## What the task asks
Retype, without alteration, each line from the line containing "Cd5Ge5As3P2N5 & P1" to the final line of the records.

*** Data in this exercise Section Begins ***

Predictions of a model fitted to DFT for real and hypothetical materials (not simulated directly).

Pb(111) deposited on YF₃(001) by ML-r2SCAN+rVV10 → interfacial separation 2.65 Å
Sr(SH)Br [P6₃mc] by ML-r2SCAN+rVV10 shifted to the HSE06 gap → estimated absorption edge offset above E_g 0.146 eV
SrOs₂AuSi [P4/nmm] by ML-r2SCAN → ε_1 at 633 nm 0.9
La₄GeAsPb₂ [P2/m] by ML-r2SCAN+rVV10 → Fermi-level density of states g(E_F) in the presence of SOC 0.551 per eV per atom
Fe12IrZn3 [Pmmm] by ML-r2SCAN → mass density 8.88 g/cm³
La₅AuCu₄ [P4/mmm] by ML-r2SCAN → reflectance at the local minimum of the reflection spectrum 49.0 %
Sr₂CuSi₃ [Fmmm] by ML-r2SCAN → reflectance (λ = 450 nm) 41.1 %
ordered LiAlTe₀.₅Se₁.₅ [C2], selenium vacancy (VSe), under the most favorable growth conditions for the defect by ML-r2SCAN+rVV10 with HSE06 band edges (remark: further charges may be stable) → formation energy (charge +2, Fermi level at VBM) -0.85 eV
ordered MgGe₀.₅Si₀.₅As₂ [I4̄] by ML-r2SCAN+rVV10 → max. phononic bandgap width 51 cm⁻¹
Bi3(MgS4)2 [R-3m] by ML-r2SCAN → c-axis hole mass m_h,c 2.09 m_0
RuSbTeO₆ [P3̄1c] by ML-r2SCAN → mass density 6.73 g/cm³
FrCs₃Ga₄Si₄O₁₆ [P1] by ML-r2SCAN shifted to the HSE06 gap → refractive index n (λ = 589 nm) 1.63
CaZnNiF₆ [P3̄1c], (101̄2) surface by ML-r2SCAN+U → estimated surface band gap 4.20 eV
La₂Pt₄Zn₃Al [P4̄m2] by ML-r2SCAN → worst-axis ρ_0λ 23.8 ×10⁻¹⁶ Ω m²
Pd₄Se(001)/ScAs(100) interface, lattice match 2 by ML-r2SCAN+rVV10 → Φ(film) − Φ(substrate) 0.46 eV
La₁₅Al₁₄Ga₃Ag₆ [R3m] by ML-r2SCAN → L* 81.4
Na₆O₂Se [P31m] by ML-r2SCAN+rVV10 → effective hole mass parallel to the ab plane 6.5 m_0
CaLa4Ag3Ir [C2] by ML-r2SCAN → absorptive part ε_2 of the interband dielectric function averaged from 800 to 2500 nm 39.7
MgRu₂O₆ [P321], at a temperature of 300 K by ML-r2SCAN → thermal diffusivity of the lattice 5.7 mm²/s
Hf7H8N6O2S [C2/m] by ML-r2SCAN → r²SCAN bandgap excluding SOC 1.98 eV
ordered W₀.₅Mo₀.₅Pd₃ [Pmm2] by ML-r2SCAN → worst-axis ρ_0λ 30.2 ×10⁻¹⁶ Ω m²
SrMgSn₆ [Amm2] by ML-r2SCAN → VLT (10 nm film) 15.9 %
Y₈RuCa₂ [Cm] by ML-r2SCAN → spin polarization ratio at the Fermi level 1 %
TmPdBi [F-43m] by ML-r2SCAN → lattice vibrational free energy at 200 K -15.7 meV/atom
Ca₂FeO₂(AlO₃) [Cm] by ML-r2SCAN+U shifted to the HSE06 gap → photon energy hν at the 1 per micron onset of direct absorption 3.68 eV
MgH₄Te₄O₆ [C2/c] by ML-r2SCAN → hole DOS effective mass 2.96 m_0
Nb₅CoCr₂N [Cmc2₁] by ML-r2SCAN → binding energy per atom relative to free atoms (SOC included) 5.67 eV/atom
TeO₃(011̄2)/BaSnO₃(100) interface by ML-r2SCAN+rVV10 → interfacial dipole energy 2.71 eV
Hf₂Sn₃O₁₀ [Pmc2₁] by ML-r2SCAN → estimated E_g (direct) 2.52 eV
SrPd₄Te₁₂ [Im3̄] by ML-r2SCAN → reflectance (λ = 650 nm) 56.8 %
lutetium niobate (LuNbO₄) [C2/c], tungsten substituting for niobium (WNb), under the most favorable growth conditions for the defect by ML-r2SCAN with HSE06 band edges (remark: further charges may be stable) → formation energy (charge -1, Fermi level at VBM) 4.84 eV
LaSi₃As₅ [P2₁] by ML-r2SCAN+rVV10 shifted to the HSE06 gap → η_max of an ideal 0.5 μm thick solar cell (direct transitions only) 17.3 %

A fitted model's guesses for known or invented materials (not simulated directly):

When HfTa2Sn3 (space group F222) is calculated with ML-r2SCAN meta-GGA, the resistivity ρ at 300 K is 34.4 uOhm cm.

We ran ML-DFT (PBEsol) on AlZnSn2Rh12 intermetallic (space group P-6m2) and found that its resistivity ρ at 300 K is 37.5 uOhm cm.

When titanium vanadium telluride (Ti3VTe8) (space group R-3m) is calculated with ML-r2SCAN meta-GGA, the resistivity ρ at 300 K is 106 uOhm cm.

When TbNiSiH2 (space group P6_3/mmc) is calculated with ML-r2SCAN meta-GGA, the resistivity ρ at 300 K is 13.0 uOhm cm.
Estimates, from a fitted model

Columns: ML-estimated direct gap E_g^d [eV]; ML-estimated Debye characteristic temperature [K]
Cu$_{0.74}$Zn$_{0.26}$O: 1.94 353
Sn2GeS4: 1.95 213
AuAgI$_4$: 1.02 118
Co$_3$Sr$_2$P$_4$H$_2$O$_{16}$: 3.86 466
Cu$_3$Te$_2$Br$_2$: 1.13 162
SnIn$_2$ZnAs$_4$: 0.68 259
AuLiCl$_4$: 2.74 149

intermetallic Ni3Cu (Pm-3m) by ML-r²SCAN, quasi-harmonic to first order → mean linear thermal expansion coefficient at 300 K from r2SCAN 12.0 10⁻⁶/K
strontium calcium nitride SrCa2N2 (I4/mcm) by ML-r²SCAN, quasi-harmonic to first order → mean linear thermal expansion coefficient at 300 K from r2SCAN 12.8 10⁻⁶/K
Ir2FeSn (I4/mmm) by ML-r²SCAN, quasi-harmonic to first order → mean linear thermal expansion coefficient at 300 K from r2SCAN 9.4 10⁻⁶/K
Ba2In2Sn3 (C2/m) by ML-r²SCAN, quasi-harmonic to first order → mean linear thermal expansion coefficient at 300 K from r2SCAN 18.1 10⁻⁶/K
Ti7LaCN6 (P3m1) by ML-r2SCAN → orientation-averaged linear expansion coefficient α(300 K) 7.4 10⁻⁶/K
Al2CaSi6O16 (P1) by ML-r²SCAN, quasi-harmonic to first order → mean linear thermal expansion coefficient at 300 K from r2SCAN 3.6 10⁻⁶/K
scandium niobium tungsten oxide ScNbW2O10 (C2) by ML-r²SCAN, quasi-harmonic to first order → mean linear thermal expansion coefficient at 300 K from r2SCAN 5.4 10⁻⁶/K
intermetallic Y9Mg12ZnAg2 (Cmm2) by ML-r²SCAN, quasi-harmonic to first order → mean linear thermal expansion coefficient at 300 K from r2SCAN 14.6 10⁻⁶/K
{"compound": "LaNiAl", "space_group": "Pnma", "method": "ML-r²SCAN", "intraband plasma frequency [eV]": 2.40}
{"compound": "amorphous SiO2/HfO2 with a dipole layer of Tm oxide (3.6×10¹⁴ cations/cm²)", "method": "ML-r²SCAN", "remark": "a learned potential made the glass; this method failed a lab check; the HfO2 is largely crystalline", "shift in threshold voltage [V]": -0.244}
{"compound": "crystalline Ir3Ni/Al2O3 interface", "method": "ML-r²SCAN", "remark": "a learned potential made the glass", "work of adhesion W_ad for rigid separation [J m-2]": 1.26}
{"compound": "amorphous Ba20.3Y14.5Ta6.6O58.6", "method": "ML-r²SCAN+rVV10", "remark": "a learned potential made the glass", "density [g/cm³]": 5.76}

Approximate values from a learned model for possibly hypothetical materials:

When ordered Hf0.5Zr0.5S2O6 (P2_1/c, monoclinic) is calculated with ML-r2SCAN+U, the electron effective mass m* is 3 m_e.
When C3H10N2TeZn (Pbcm, orthorhombic) is calculated with ML-r2SCAN+rVV10, the electron effective mass m* is 0.8 m_e.
We ran ML-r2SCAN+U on Rb2FeHf2Sn8·2H2O (P-1, triclinic) and found that its electron effective mass m* is 0.7 m_e.
When AgAl3As2Te2 (Pm, monoclinic) is calculated with ML-r2SCAN+rVV10, the electron effective mass m* is 0.3 m_e.
We ran ML-r2SCAN meta-GGA on Lu2Zn6Th2O6S7 (P-4m2, tetragonal) and found that its electron effective mass m* is 0.4 m_e.
When BiNaO2 (P6_3/mmc, hexagonal) is calculated with ML-r2SCAN meta-GGA, the electron effective mass m* is 0.4 m_e.
When La3O4(NO3) (P321, trigonal) is calculated with ML-r2SCAN meta-GGA, the electron effective mass m* is 9 m_e.
We ran ML-r2SCAN+rVV10 on Ge9H8C9O8 (C2, monoclinic) and found that its electron effective mass m* is 1.6 m_e.
When Ba4Gd2Cd3S10 (Cmc2_1, orthorhombic) is calculated with ML-r2SCAN+rVV10, the electron effective mass m* is 0.6 m_e.
We ran ML-r2SCAN+rVV10 on K9Na3CdBe5F24 (R3, rhombohedral) and found that its electron effective mass m* is 0.7 m_e.
We ran ML-r2SCAN+rVV10 on Li2ThCl8 (C2/m, monoclinic) and found that its electron effective mass m* is 8 m_e.
We ran ML-r2SCAN meta-GGA on NaCoTiS3 (P2_1/m, monoclinic) and found that its electron effective mass m* is 1.2 m_e.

compound & symmetry & case & functional & result \\
\hline
FrNbP2O8 & C2/m & - & ML-HSE & reflectance below the gap 0.0650 \\
Ce3GeCrS7 & P63 & - & ML-r²SCAN and HSE06 & largest longitudinal e 1.09 C/m² \\
PdCuSr & I4mm & - & ML-r²SCAN & reflectance (650 nm) 51.3 % \\
Nd4InSe3 & I4/mmm & - & ML-r²SCAN & resistivity times mean free path along best axis 27.6 ×10⁻¹⁶ Ω m² \\
Sn4Ga2Mn6Hf & P6/mmm & - & ML-r²SCAN & largest spin moment within a sphere 3.55 μB \\
Al3Na4Ge3O12I sodalite & - & for T = 300 K & ML-r²SCAN & lattice thermal diffusivity 1.53 mm²/s \\
Rh2AgNi7Zn5Sc5 & R3m & - & ML-r²SCAN & width of hyperbolic range 0.000 eV \\
V3Zn2O8 & P1 & - & ML-r²SCAN+U & hole mass (along c) 4.7 m_e \\
SnPdNiLaAs & P4/nmm & - & ML-r²SCAN & spin polarisation at Fermi level 1 % \\
Rh3BAl & Im-3m & - & ML-r²SCAN & Young's modulus 282 GPa \\
Hg2BaF6 & P-31m & - & ML-r²SCAN shifted to the HSE06 gap & estimated onset above band gap 0.911 eV \\
Ag2CeLaO2Te2 & P4mm & - & ML-r²SCAN & electron mass (in the ab plane) 4.5 m_e \\
IrCaNaH6 & F-43m & - & ML-r²SCAN & largest longitudinal d 0.8 pC/N \\
Cd5Ge5As3P2N5 & P1 & - & ML-r²SCAN & vibrational free energy (100 K) 46.1 meV/atom \\
C12H12N2O4 & Cc & - & ML-r²SCAN & elastic constant (C13) 11 GPa \\
P3H3CuN2 & P21/c & - & ML-r²SCAN+rVV10 shifted to the HSE06 gap & refractive index at long wavelengths 2.38 \\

*** Data in this exercise Section Ends ***

## Exercise answer
Cd5Ge5As3P2N5 & P1 & - & ML-r²SCAN & vibrational free energy (100 K) 46.1 meV/atom \\
C12H12N2O4 & Cc & - & ML-r²SCAN & elastic constant (C13) 11 GPa \\
P3H3CuN2 & P21/c & - & ML-r²SCAN+rVV10 shifted to the HSE06 gap & refractive index at long wavelengths 2.38 \\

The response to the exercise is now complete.